» EXERCISE OBJECTIVE: Consider the entries given below. Count the lines that include "atoms" and give only the count.

——————

Relaxed surfaces of CB4 (Cm)

Miller indices refer to the conventional cell with roughly a = 8.8 Å, b = 5.6 Å, c = 5.0 Å, beta = 118.9°. A slab's termination, or an adsorbate's site, needn't be the most stable one. Unless it was free, the lattice is the bulk crystal's, which may come from another functional.

A (20-1) slab (36 B and 9 C atoms), relaxed in r2SCAN with the first 15 atoms held:
45
Lattice="5.5816 0 0 -2.7782 4.8411 0 0 0 24.4918" pbc="T T F"
C 0.151 3.145 10.596
B -1.232 2.373 10.898
B 1.504 2.361 10.943
B 0.132 4.728 10.898
B 1.507 0.716 11.536
B 4.35 0.713 11.487
B 2.932 3.178 11.536
C -2.66 4.772 11.75
B 2.959 0.469 12.585
B 3.869 2.042 12.585
B 2.041 2.05 12.634
B -2.567 4.719 13.171
B -0.651 2.569 13.853
C 1.111 2.589 13.896
B 0.252 4.127 13.853
C 2.823 1.597 6.722
B 1.547 0.853 7.071
B 4.096 0.86 7.094
B 2.833 3.074 7.071
B 0.031 1.627 7.634
C 0.034 3.213 7.62
B -1.329 4.002 7.57
B 1.407 4.005 7.634
B 0.969 0.494 8.644
B 2.857 3.755 8.644
B 4.689 0.517 8.683
B 0.143 3.149 9.075
B 2.013 1.032 9.88
C 3.765 1.052 9.926
B 2.91 2.582 9.88
C -2.542 4.704 14.61
B 0.278 1.454 14.904
B -1.187 3.919 14.913
B 1.68 3.876 14.904
B -1.174 2.278 15.532
B 0.243 4.726 15.532
B 1.735 2.228 15.665
C 3.118 1.427 16.023
B 0.218 2.128 16.594
B 1.066 3.593 16.594
B -0.737 3.659 16.602
B 4.102 0.857 17.057
C -1.891 4.327 17.495
B 0.232 0.805 17.55
B 2.221 4.239 17.55

A (31-1) slab (48 B and 12 C atoms), relaxed in r2SCAN with the first 26 atoms held:
60
Lattice="5.5816 0 0 -0.1493 7.5316 0 0 0 22.9137" pbc="T T F"
B 5.449 5.968 9.81
B 1.272 7.009 9.909
B 4.01 6.981 9.869
B 0.886 1.191 10.129
B 4.64 1.158 10.092
B 2.676 3.599 10.057
C 5.431 4.466 10.396
C 2.66 6.458 10.507
C 1.816 2.319 10.911
B 3.578 2.279 10.886
B 5.401 7.358 10.929
B 1.232 3.974 11.062
B 4.077 3.988 11.107
B 2.649 4.995 11.174
B 2.567 7.169 11.74
B 2.671 1.869 12.385
B 1.232 2.881 12.443
B 4.075 2.91 12.484
B 5.33 7.031 12.632
B 1.712 4.59 12.667
B 3.54 4.623 12.704
C 2.652 0.367 12.97
C 5.463 2.359 13.082
B 2.623 3.258 13.504
B 0.651 5.711 13.461
C 4.471 5.751 13.486
B 1.587 7.276 7.065
B 1.929 5.384 7.443
B 0.122 0.12 7.49
B 4.187 3.688 7.545
B 1.292 3.808 7.466
B 2.745 2.493 7.612
B 3.695 5.279 7.6
C 2.741 0.937 7.696
C -0.007 3.025 7.814
C 4.609 6.429 8.31
B 4.148 0.503 8.37
B 2.734 3.97 8.393
B 0.794 6.37 8.378
B 1.444 0.618 8.613
B -0.016 1.572 8.551
B 5.43 3.831 9.047
B 1.156 7.414 13.68
B 3.875 7.395 13.651
B 5.448 0.902 13.755
B 5.408 2.963 14.43
B 5.345 5.258 14.98
B 2.567 2.946 15.095
B 1.208 6.328 15.093
B 3.851 6.287 15.06
B 4.47 0.491 15.281
B 0.833 0.568 15.275
C 2.53 5.679 15.598
C 5.35 3.766 15.672
B 5.312 6.772 15.797
B 3.344 1.599 16.017
C 1.753 1.68 15.967
B 2.546 4.303 16.04
B 1.176 3.123 16.091
B 3.95 3.178 16.079

A (021) slab (60 B and 15 C atoms), relaxed in r2SCAN with the first 27 atoms held:
75
Lattice="5.5816 0 0 2.5301 8.2041 0 0 0 23.6221" pbc="T T F"
B 1.879 2.266 9.845
B 1.383 0.549 9.9
B 4.226 0.596 9.887
C 3.641 2.228 9.874
B 5.462 4.66 9.941
B 5.365 7.675 9.885
B 2.662 5.616 11.317
B 1.38 1.482 11.379
B 4.226 1.528 11.381
B 2.782 2.601 11.367
B 4.447 7.968 11.44
B 6.275 8.014 11.421
C 5.452 4.794 11.544
B 5.544 3.395 11.798
C 5.609 1.99 12.07
B 2.711 4.094 12.249
C 3.517 6.852 12.238
B 7.337 6.889 12.209
B 2.808 1.079 12.305
B 4.102 5.22 12.251
B 6.84 5.172 12.264
B 5.59 2.035 13.681
B 6.838 6.105 13.743
B 4.102 6.152 13.745
B 2.658 7.225 13.731
B 1.793 4.388 13.803
B 3.621 4.433 13.785
B 2.133 2.046 6.627
B 3.433 6.989 6.633
B 1.485 0.415 6.682
B 7.35 6.888 6.8
B 4.118 0.184 6.86
B 5.927 1.586 6.907
C 2.587 3.46 6.872
B 5.48 4.592 6.853
C 2.9 0.863 7.337
B 4.457 5.81 7.365
B 3.953 3.994 7.463
C 6.368 5.789 7.546
B 0.067 0.064 7.637
B 5.479 3.04 7.562
B 1.354 4.112 7.558
B 2.813 1.005 8.932
B 4.006 5.05 8.97
B 6.888 5.09 9.038
B 5.425 6.177 8.972
B 4.539 3.335 9.08
B 6.387 3.381 9.095
C 5.587 0.189 9.226
B 2.604 6.981 9.421
C 2.677 5.575 9.702
C 2.806 1.221 13.916
B 5.421 8.017 14.125
C 5.472 6.61 14.355
B 4.698 3.314 14.543
B 5.658 0.52 14.631
B 4.192 1.601 14.622
B 1.474 1.667 14.644
C 6.465 3.283 14.584
B 2.652 5.693 14.71
B 5.418 6.621 15.94
B 4.155 2.542 16.102
B 5.608 3.647 16.055
B 4.671 0.792 16.155
B 1.031 0.872 16.235
B 1.552 2.69 16.161
C 2.59 5.916 16.326
C 2.912 3.238 16.711
B 5.147 5.117 16.681
B 5.625 2.101 16.78
B 6.94 6.603 16.773
B 3.293 4.674 16.92
B 4.027 6.296 16.9
B 4.66 7.919 16.933
C 6.22 7.906 16.851

A (201) slab (60 B and 15 C atoms), relaxed in r2SCAN with the first 27 atoms held:
75
Lattice="5.5942 0 0 -2.7971 8.1169 0 0 0 23.664" pbc="T T F"
B 0 2.895 9.923
B 1.888 5.299 9.865
B 3.706 5.299 9.865
B -1.361 7.004 9.889
B 1.361 7.004 9.889
C 2.797 8.024 9.897
B 2.797 2.111 11.357
B 2.797 4.997 11.423
B -1.375 6.113 11.396
B 1.375 6.113 11.396
B -1.897 7.823 11.399
B 1.897 7.823 11.399
C 0 2.987 11.522
B 0 4.386 11.826
B 1.888 0.853 12.249
B 3.706 0.853 12.249
C 0 5.772 12.159
B 1.361 2.558 12.273
B 4.233 2.558 12.273
C 2.797 3.578 12.281
B 2.797 6.565 12.307
B 0 5.781 13.741
B 2.797 0.55 13.807
B 1.375 1.667 13.78
B 4.22 1.667 13.78
B 1.897 3.377 13.783
B 3.697 3.377 13.783
B 2.797 5.439 6.506
B 1.982 0.426 6.676
B 3.612 0.426 6.676
B -1.396 6.744 6.696
B 1.396 6.744 6.696
B 0 2.885 6.845
B 0 5.778 6.806
C 2.797 4.033 6.923
B 0.951 1.598 7.425
B 4.643 1.598 7.425
C 2.797 6.683 7.386
B 1.494 3.392 7.484
B 4.1 3.392 7.484
C 0 4.363 7.539
B 0 7.29 7.65
B 0 1.329 9.027
B 1.434 2.445 8.998
B 4.16 2.445 8.998
B -0.906 4.156 9.035
B 0.906 4.156 9.035
B 2.797 6.588 8.971
C 0 7.419 9.215
B 2.797 0.713 9.436
C 2.797 2.103 9.762
C 2.797 6.611 13.906
B 2.797 7.996 14.269
C 0 1.293 14.369
B -0.906 4.512 14.604
B 0.906 4.512 14.604
B -1.439 6.201 14.645
B 1.439 6.201 14.645
C 0 7.236 14.653
B 2.797 2.115 14.759
B 0 1.221 15.908
B 0 4.126 16.133
B -1.467 5.279 16.158
B 1.467 5.279 16.158
B -0.911 7.028 16.171
B 0.911 7.028 16.171
C 2.797 2.157 16.487
B 0.804 0.009 16.827
B 4.79 0.009 16.827
C 0 2.672 16.813
C 2.797 4.927 16.847
B 0 5.74 16.799
B 1.294 1.787 16.877
B 4.301 1.787 16.877
B 2.797 3.545 16.915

——————

» ANSWER FOR THE TASK: 4